§ **Directions**: Below are the records. Retype exactly the lines between the lines holding "RhW2 & Fd-3m" and "BaCuInSn & R3m", inclusive.

(Stored items)
formula & space group & system & measured & functional & remark & result \\
\hline
RuV3 & Cmcm & - & - & r2SCAN+rVV10 & - & mean atomic volume 13.1 Å³/atom \\
Cu2S3Si & Cmc21 & -1% uniaxial strain along [100] & - & r2SCAN & without LO-TO splitting & top zone-centre optical mode 557 cm-1 \\
Co4NiPd3 & C222 & - & - & r2SCAN+rVV10 & - & DOS near E_F (about ±0.2 eV) 0.742 states/eV per atom; spin polarization near the Fermi level -67.62 %; largest local magnetic moment (spin contribution) 2.117 μB \\
Ge2Mg & R-3m & - & - & PBEsol & - & ΔH_f -0.07 eV per atom \\
Ag2Ni3Y & P6/mmm & - & - & HISS & - & DOS near E_F (about ±0.2 eV) 0.388 states/eV per atom \\
Al2Si2O7 & C2/m & - & - & HSE06 & - & calculated E_g 7.36 eV \\
La2MgY & P4mm & -1.6% biaxial strain in the (001) plane & - & SCAN & - & DOS near E_F (about ±0.2 eV) 1.235 states/eV per atom; Fermi-surface average of v_F 2.971 10⁵ m/s; E_strain 1.451 meV per atom; mean in-plane stress σ_∥ (positive = tensile) -0.416 GPa \\
Ag2KO4Rb & Amm2 & at 10 GPa & - & AM05 & - & calculated min. direct gap 0.908 eV \\
Mg2S3TeZn2 & P3m1 & - & - & LDA & without LO-TO splitting & top zone-centre optical mode 399 cm-1 \\
Ti2V2W3 & R-3m & - & - & vdW-DF3-opt2 & - & DOS near E_F (about ±0.2 eV) 1.419 states/eV per atom \\
CFe2Ga2Y & P4/mmm & - & - & HSE06 & - & mean atomic volume 13.3 Å³/atom \\
HfNbGe2 & Imm2 & on the lattice of HfMoGe2 & - & r2SCAN & - & DOS near E_F (about ±0.2 eV) 0.844 states/eV per atom; Fermi-surface average of v_F 2.310 10⁵ m/s; unscreened plasma energy averaged over polarisation directions 3.119 eV; ρ × λ (directional average) 14.86 10⁻¹⁶ Ω m² \\
AgCsO2 & Pmmm & - & - & SCAN & - & ΔH_f -0.75 eV per atom \\
Ba2Se4Si & P21/m & - & - & r2SCAN & - & calculated E_g 2.85 eV \\
Ba2AgAuO4 & C2/m & - & - & HSE06 & doubtful & m_e* 0.55 m_e \\
CdNY3 & Pm-3m & - & - & HSE06 & without LO-TO splitting & top zone-centre optical mode 343 cm-1 \\
RhW2 & Fd-3m & - & - & PBEsol & - & Hill-averaged Poisson ratio 0.358; longitudinal acoustic velocity (polycrystalline average) 4.776 km s⁻¹; speed of sound (shear waves, polycrystal) 2.243 km s⁻¹; Debye temperature derived from elastic moduli 299.3 K \\
LaPbSbO6 & P312 & at 20 GPa & - & r2SCAN & without LO-TO splitting & top zone-centre optical mode 747 cm-1 \\
BaCuInSn & R3m & - & - & PBEsol & - & DOS near E_F (about ±0.2 eV) 0.491 states/eV per atom; Fermi-surface average of v_F 4.151 10⁵ m/s; G_H 23.27 GPa; Young's modulus (Voigt–Reuss–Hill average) 59.69 GPa; C11 81.90 GPa; C12 33.93 GPa \\
Mn3Ge & I4/mmm & - & a = 3.816 Å (D0_22, composition Mn3.4Ge, fct subcell) & PBEsol & not the ground state & a-axis lattice constant 3.667 angstrom; c 6.847 angstrom; theoretical density 8.563 g/cm3; ⟨d_NN⟩ 2.508 angstrom; shortest Mn nearest-neighbour distance 2.508 angstrom; maximum first-shell Mn–neighbour separation r_max 2.593 angstrom \\
K5PS & P4/mmm & - & - & BEEF-vdW & - & lowest optical-branch frequency at the BZ center (negative for an imaginary mode) 51.05 cm-1 \\
Ba3As2P4N8O6 & P-1 & - & - & r2SCANh & - & mean atomic volume 13.6 Å³/atom \\
CsF6Rb2Rh & Fm-3m & - & - & HSE06 & - & theoretical density 4.089 g/cm3; ⟨d_NN⟩ 2.330 angstrom; a-axis lattice constant 9.457 angstrom; mean bond length between the Cs site and its 6 nearest neighbours 2.755 angstrom \\
HfSe6SnZr & P312 & - & - & PET-OMat-S+D3(BJ) (machine-learned potential) & - & lowest optical-branch frequency at the BZ center (negative for an imaginary mode) 40.92 cm-1 \\
Co2Si2TaTi & Amm2 & -3.6% biaxial strain in the (010) plane & - & PET-OMat-S (machine-learned potential) & - & E_strain 7.357 meV per atom; mean in-plane stress σ_∥ (positive = tensile) -2.321 GPa \\
Al3P2As & P3m1 & -0.75% uniaxial strain along [1-100] & - & r2SCAN & without LO-TO splitting & top zone-centre optical mode 445 cm-1 \\
CdO6SeTi & P312 & - & - & PET-OMAD-S+D3(BJ) (machine-learned potential) & - & lowest optical-branch frequency at the BZ center (negative for an imaginary mode) 86.59 cm-1 \\
CsNaPH & P3m1 & at 2 GPa & - & SG4 & - & mean atomic volume 23.6 Å³/atom \\
CdCuLa2Si2 & P-6m2 & - & - & HSE06 & without LO-TO splitting & top zone-centre optical mode 327 cm-1 \\
MoNiTi & I4mm & - & - & HSE06 & - & calculated E_g 0.00 eV \\
Ba2MgSb2 & P-3m1 & - & - & LDA & - & DOS near E_F (about ±0.2 eV) 0.096 states/eV per atom \\
Al2AuCuSe4 & I-4 & +2.25% shear strain between [100] and [001] & - & r2SCAN & without LO-TO splitting & top zone-centre optical mode 366 cm-1 \\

§ **Solution to this exercise**:
RhW2 & Fd-3m & - & - & PBEsol & - & Hill-averaged Poisson ratio 0.358; longitudinal acoustic velocity (polycrystalline average) 4.776 km s⁻¹; speed of sound (shear waves, polycrystal) 2.243 km s⁻¹; Debye temperature derived from elastic moduli 299.3 K \\
LaPbSbO6 & P312 & at 20 GPa & - & r2SCAN & without LO-TO splitting & top zone-centre optical mode 747 cm-1 \\
BaCuInSn & R3m & - & - & PBEsol & - & DOS near E_F (about ±0.2 eV) 0.491 states/eV per atom; Fermi-surface average of v_F 4.151 10⁵ m/s; G_H 23.27 GPa; Young's modulus (Voigt–Reuss–Hill average) 59.69 GPa; C11 81.90 GPa; C12 33.93 GPa \\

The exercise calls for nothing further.